§ WHAT YOU NEED TO DO
Return, exactly and in full, the lines of the records below starting at the one with "ZrGeO4 & I41/amd" and ending at the one with "HISS+SOC & 0.68 & - \\", and no other lines.

§ Collected data
Segment Open

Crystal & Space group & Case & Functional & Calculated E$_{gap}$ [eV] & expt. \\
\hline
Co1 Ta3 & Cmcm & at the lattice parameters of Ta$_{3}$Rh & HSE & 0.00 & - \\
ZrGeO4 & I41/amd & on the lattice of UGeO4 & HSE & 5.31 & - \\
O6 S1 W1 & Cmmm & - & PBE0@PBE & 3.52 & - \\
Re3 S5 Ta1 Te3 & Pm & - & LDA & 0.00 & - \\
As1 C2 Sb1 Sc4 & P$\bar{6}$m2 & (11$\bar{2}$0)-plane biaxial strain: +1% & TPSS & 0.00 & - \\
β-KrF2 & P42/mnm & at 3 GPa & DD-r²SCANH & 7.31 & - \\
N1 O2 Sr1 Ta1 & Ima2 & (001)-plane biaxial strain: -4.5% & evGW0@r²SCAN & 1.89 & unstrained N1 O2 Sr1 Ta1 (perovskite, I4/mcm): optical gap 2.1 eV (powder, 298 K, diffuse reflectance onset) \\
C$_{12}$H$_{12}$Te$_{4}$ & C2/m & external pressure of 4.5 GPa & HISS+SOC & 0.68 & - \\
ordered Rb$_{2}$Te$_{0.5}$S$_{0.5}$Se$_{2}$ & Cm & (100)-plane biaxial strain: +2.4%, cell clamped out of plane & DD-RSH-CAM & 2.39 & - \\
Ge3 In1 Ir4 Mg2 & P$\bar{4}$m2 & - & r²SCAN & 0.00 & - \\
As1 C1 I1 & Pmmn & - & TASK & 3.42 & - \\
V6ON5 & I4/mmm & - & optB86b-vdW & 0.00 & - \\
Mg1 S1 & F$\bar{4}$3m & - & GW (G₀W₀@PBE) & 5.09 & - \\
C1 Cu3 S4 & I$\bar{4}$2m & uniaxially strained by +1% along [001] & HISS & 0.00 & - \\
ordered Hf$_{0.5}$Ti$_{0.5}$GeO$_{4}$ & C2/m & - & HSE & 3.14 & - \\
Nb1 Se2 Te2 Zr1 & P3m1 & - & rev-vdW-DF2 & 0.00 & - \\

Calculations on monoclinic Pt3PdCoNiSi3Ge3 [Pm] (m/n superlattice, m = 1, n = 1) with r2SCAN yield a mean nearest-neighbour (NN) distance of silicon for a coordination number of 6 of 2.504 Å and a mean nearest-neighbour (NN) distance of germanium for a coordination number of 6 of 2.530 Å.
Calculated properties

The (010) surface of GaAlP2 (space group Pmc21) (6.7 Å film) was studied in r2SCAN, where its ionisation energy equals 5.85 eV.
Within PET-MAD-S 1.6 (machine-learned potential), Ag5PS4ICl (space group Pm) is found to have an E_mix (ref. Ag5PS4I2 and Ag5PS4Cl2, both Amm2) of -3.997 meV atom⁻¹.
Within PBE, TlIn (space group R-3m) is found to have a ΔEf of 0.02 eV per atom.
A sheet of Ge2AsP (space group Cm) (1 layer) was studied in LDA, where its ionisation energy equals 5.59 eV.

Segment Closed
Segment Open

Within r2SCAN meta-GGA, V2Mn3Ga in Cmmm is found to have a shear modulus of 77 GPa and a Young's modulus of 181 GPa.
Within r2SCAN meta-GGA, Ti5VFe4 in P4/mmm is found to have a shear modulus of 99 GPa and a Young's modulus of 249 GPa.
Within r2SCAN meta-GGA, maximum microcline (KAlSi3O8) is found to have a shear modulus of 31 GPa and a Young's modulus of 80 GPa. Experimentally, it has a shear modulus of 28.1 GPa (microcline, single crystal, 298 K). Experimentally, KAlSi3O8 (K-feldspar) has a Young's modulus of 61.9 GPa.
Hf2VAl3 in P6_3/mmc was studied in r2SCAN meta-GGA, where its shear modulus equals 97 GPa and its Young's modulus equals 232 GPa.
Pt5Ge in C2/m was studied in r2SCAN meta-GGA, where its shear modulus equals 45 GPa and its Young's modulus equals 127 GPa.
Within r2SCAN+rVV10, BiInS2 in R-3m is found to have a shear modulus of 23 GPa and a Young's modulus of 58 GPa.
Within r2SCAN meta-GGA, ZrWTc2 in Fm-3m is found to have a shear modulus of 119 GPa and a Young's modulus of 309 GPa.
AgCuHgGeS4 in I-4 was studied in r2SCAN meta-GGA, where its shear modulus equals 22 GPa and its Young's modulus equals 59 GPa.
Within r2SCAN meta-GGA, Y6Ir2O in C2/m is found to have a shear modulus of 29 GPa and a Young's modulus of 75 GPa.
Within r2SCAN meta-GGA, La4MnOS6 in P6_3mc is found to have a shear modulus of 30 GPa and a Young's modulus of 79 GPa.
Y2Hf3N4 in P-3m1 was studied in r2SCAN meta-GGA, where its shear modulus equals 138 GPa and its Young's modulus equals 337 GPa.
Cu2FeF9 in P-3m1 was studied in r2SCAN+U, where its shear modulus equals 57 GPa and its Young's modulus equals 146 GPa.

Segment Closed
Segment Open

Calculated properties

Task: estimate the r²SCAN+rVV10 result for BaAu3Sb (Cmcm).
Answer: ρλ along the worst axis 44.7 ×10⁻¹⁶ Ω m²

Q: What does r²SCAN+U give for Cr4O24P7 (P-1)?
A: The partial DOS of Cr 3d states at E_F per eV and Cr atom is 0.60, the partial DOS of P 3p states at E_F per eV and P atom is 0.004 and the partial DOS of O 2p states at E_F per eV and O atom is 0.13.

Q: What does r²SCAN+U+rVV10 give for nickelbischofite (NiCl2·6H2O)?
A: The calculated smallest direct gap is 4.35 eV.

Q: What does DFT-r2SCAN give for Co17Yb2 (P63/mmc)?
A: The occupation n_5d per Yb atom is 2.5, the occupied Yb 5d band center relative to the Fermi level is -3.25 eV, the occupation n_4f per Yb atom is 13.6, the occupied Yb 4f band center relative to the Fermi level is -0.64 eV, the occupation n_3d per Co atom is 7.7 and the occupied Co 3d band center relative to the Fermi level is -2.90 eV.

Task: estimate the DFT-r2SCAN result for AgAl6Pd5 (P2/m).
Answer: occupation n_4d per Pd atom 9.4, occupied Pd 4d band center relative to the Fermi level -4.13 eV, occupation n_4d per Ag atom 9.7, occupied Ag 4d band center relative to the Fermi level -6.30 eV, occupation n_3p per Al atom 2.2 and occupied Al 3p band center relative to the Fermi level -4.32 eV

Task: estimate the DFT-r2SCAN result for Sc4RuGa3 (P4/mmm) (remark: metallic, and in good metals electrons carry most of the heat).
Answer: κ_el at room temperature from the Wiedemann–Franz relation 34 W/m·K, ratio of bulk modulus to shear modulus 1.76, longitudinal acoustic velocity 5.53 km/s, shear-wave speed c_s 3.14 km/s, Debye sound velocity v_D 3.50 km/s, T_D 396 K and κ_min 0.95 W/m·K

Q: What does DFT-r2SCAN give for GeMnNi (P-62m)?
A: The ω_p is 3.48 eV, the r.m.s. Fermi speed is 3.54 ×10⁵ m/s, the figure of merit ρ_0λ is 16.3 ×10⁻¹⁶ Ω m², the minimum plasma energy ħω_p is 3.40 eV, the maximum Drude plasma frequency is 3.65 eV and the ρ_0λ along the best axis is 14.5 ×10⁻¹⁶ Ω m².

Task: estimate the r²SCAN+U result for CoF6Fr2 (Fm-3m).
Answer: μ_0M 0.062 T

Segment Closed

§ SOLUTION TO THE PROBLEM
ZrGeO4 & I41/amd & on the lattice of UGeO4 & HSE & 5.31 & - \\
O6 S1 W1 & Cmmm & - & PBE0@PBE & 3.52 & - \\
Re3 S5 Ta1 Te3 & Pm & - & LDA & 0.00 & - \\
As1 C2 Sb1 Sc4 & P$\bar{6}$m2 & (11$\bar{2}$0)-plane biaxial strain: +1% & TPSS & 0.00 & - \\
β-KrF2 & P42/mnm & at 3 GPa & DD-r²SCANH & 7.31 & - \\
N1 O2 Sr1 Ta1 & Ima2 & (001)-plane biaxial strain: -4.5% & evGW0@r²SCAN & 1.89 & unstrained N1 O2 Sr1 Ta1 (perovskite, I4/mcm): optical gap 2.1 eV (powder, 298 K, diffuse reflectance onset) \\
C$_{12}$H$_{12}$Te$_{4}$ & C2/m & external pressure of 4.5 GPa & HISS+SOC & 0.68 & - \\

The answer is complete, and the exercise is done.